Problem statement:
From the data below, repeat exactly the lines from the line with "With LDA + Landauer" to the line with "Calculations on S", both included.

Collected data entries
============

DFT results

With LAK + Landauer transport, we obtain for Ni at the Σ19 (116)[1-10] symmetric tilt grain boundary in bcc Mo (substituting for Mo, 1.63 solute atoms per nm²) (remark: the same calculation in r2SCAN missed its lab check on pure metals' clean boundaries; may not be converged) a specific resistance added to the clean boundary's of -0.099 fΩ m², a specific resistance of 0.798 fΩ m², a mean electron reflection probability of 48.7 % and a Landauer conductance per area of 0.6107 ×10¹⁵ S/m².
With PBEsol + Landauer transport, we obtain for the hcp Ru (112̄3)[11̄00] symmetrical tilt grain boundary containing C (interstitial solute, areal density 3.63 nm⁻²) (remark: the same calculation in r2SCAN missed its lab check on pure metals' clean boundaries; may not be converged) a specific resistance added to the clean boundary's of -0.040 fΩ m², a specific resistance of 0.607 fΩ m², a mean electron reflection probability of 51.3 % and a Landauer conductance per area of 0.8441 ×10¹⁵ S/m².
With LAK + Landauer transport, we obtain for substitutional W on the Al site at the Σ5(310)[001] symmetric tilt grain boundary of CsCl-type NiAl (solute concentration per unit boundary area: 1.29 nm⁻²) (remark: the same calculation in r2SCAN missed its lab check on pure metals' clean boundaries; may not be converged) a specific resistance added to the clean boundary's of 0.365 fΩ m², a specific resistance of 0.960 fΩ m², a mean electron reflection probability of 48.9 % and a Landauer conductance per area of 0.5098 ×10¹⁵ S/m².
With LDA + Landauer transport, we obtain for Mn at the Σ11 (113) symmetric tilt boundary about [11̄0] in fcc Cu (replacing Cu, 3.14 solute atoms per nm²) (remark: the same calculation in r2SCAN missed its lab check on pure metals' clean boundaries; what a magnetic solute adds depends strongly on the functional; may not be converged) a specific resistance added to the clean boundary's of 0.177 fΩ m², a specific resistance of 0.241 fΩ m², a mean electron reflection probability of 21.5 % and a Landauer conductance per area of 0.8927 ×10¹⁵ S/m².
Calculations on S at the Σ5 (210)[001] symmetric tilt grain boundary in fcc Rh (interstitial, 1.24 solute atoms per nm²) with LAK + Landauer transport (remark: the same calculation in r2SCAN missed its lab check on pure metals' clean boundaries; may not be converged) yield a specific resistance added to the clean boundary's of 0.042 fΩ m², a specific resistance of 0.344 fΩ m², a mean electron reflection probability of 44.9 % and a Landauer conductance per area of 1.306 ×10¹⁵ S/m².
Calculations on Σ3 (111)[11̄0] symmetric tilt grain boundary of CsCl-structured RuAl with substitutional Cu on Al sites (solute concentration per unit boundary area: 6.49 nm⁻²) with r²SCAN + Landauer transport (remark: this method missed its lab check on pure metals' clean boundaries; may not be converged) yield a specific resistance added to the clean boundary's of -0.45 fΩ m², a specific resistance of 1.05 fΩ m², a mean electron reflection probability of 59.3 % and a Landauer conductance per area of 0.5649 ×10¹⁵ S/m².
Calculations on the fcc Ir Σ9 (221)[11̄0] symmetrical tilt grain boundary containing Cl (replacing Ir, 4.51 solute atoms per nm²) with LAK + Landauer transport (remark: the same calculation in r2SCAN missed its lab check on pure metals' clean boundaries; the solute changed the boundary's structure; may not be converged) yield a specific resistance added to the clean boundary's of 0.154 fΩ m², a specific resistance of 0.829 fΩ m², a mean electron reflection probability of 61.5 % and a Landauer conductance per area of 0.7417 ×10¹⁵ S/m².
Calculations on the fcc Al Σ9 (221)[11̄0] symmetrical tilt grain boundary containing Cu (interstitial solute, areal density 1.04 nm⁻²) with r²SCAN + Landauer transport (remark: this method missed its lab check on pure metals' clean boundaries; may not be converged) yield a specific resistance added to the clean boundary's of 0.015 fΩ m², a specific resistance of 0.402 fΩ m², a mean electron reflection probability of 35.7 % and a Landauer conductance per area of 0.8882 ×10¹⁵ S/m².
Calculations on N at the asymmetric 82° grain boundary (-1 3 -2)/(-1 0 1) in C54 TiSi2 (lowest arrangement found, 4.97 solute atoms per nm², with a the shortest axis and c the longest) with PBEsol + Landauer transport (remark: the same calculation in r2SCAN missed its lab check on pure metals' clean boundaries; the solute changed the boundary's structure; a lower structure may exist) yield a specific resistance added to the clean boundary's of 0.23 fΩ m², a specific resistance of 2.24 fΩ m², a mean electron reflection probability (incident from the (-1 3 -2) grain) of 58.3 %, a mean electron reflection probability (incident from the (-1 0 1) grain) of 59.4 % and a Landauer conductance per area of 0.2621 ×10¹⁵ S/m².
With LAK + Landauer transport, we obtain for Al substituting for Sc at the asymmetric 35.4° grain boundary (1 -4 1)/(-11 -4 5) (Σ27) in L12 Al3Sc (lowest arrangement found, 0.94 antisite atoms per nm²) (remark: the same calculation in r2SCAN missed its lab check on pure metals' clean boundaries; includes any change in the boundary's own structure) a specific resistance added to the clean boundary's of -0.129 fΩ m².
With PBEsol + Landauer transport, we obtain for F at the asymmetric 61.9° grain boundary (1 -5 5)/(-7 -1 1) (Σ17) in fluorite CoSi2 (lowest-energy structure located, 3.96 solutes per nm²) (remark: the same calculation in r2SCAN missed its lab check on pure metals' clean boundaries; the solute changed the boundary's structure; a lower structure may exist; may not be converged) a specific resistance added to the clean boundary's of 0.36 fΩ m², a specific resistance of 3.21 fΩ m², a mean electron reflection probability (incident from the (1 -5 5) grain) of 72.2 %, a mean electron reflection probability (incident from the (-7 -1 1) grain) of 72.0 % and a Landauer conductance per area of 0.2243 ×10¹⁵ S/m².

============

Written response:
With LDA + Landauer transport, we obtain for Mn at the Σ11 (113) symmetric tilt boundary about [11̄0] in fcc Cu (replacing Cu, 3.14 solute atoms per nm²) (remark: the same calculation in r2SCAN missed its lab check on pure metals' clean boundaries; what a magnetic solute adds depends strongly on the functional; may not be converged) a specific resistance added to the clean boundary's of 0.177 fΩ m², a specific resistance of 0.241 fΩ m², a mean electron reflection probability of 21.5 % and a Landauer conductance per area of 0.8927 ×10¹⁵ S/m².
Calculations on S at the Σ5 (210)[001] symmetric tilt grain boundary in fcc Rh (interstitial, 1.24 solute atoms per nm²) with LAK + Landauer transport (remark: the same calculation in r2SCAN missed its lab check on pure metals' clean boundaries; may not be converged) yield a specific resistance added to the clean boundary's of 0.042 fΩ m², a specific resistance of 0.344 fΩ m², a mean electron reflection probability of 44.9 % and a Landauer conductance per area of 1.306 ×10¹⁵ S/m².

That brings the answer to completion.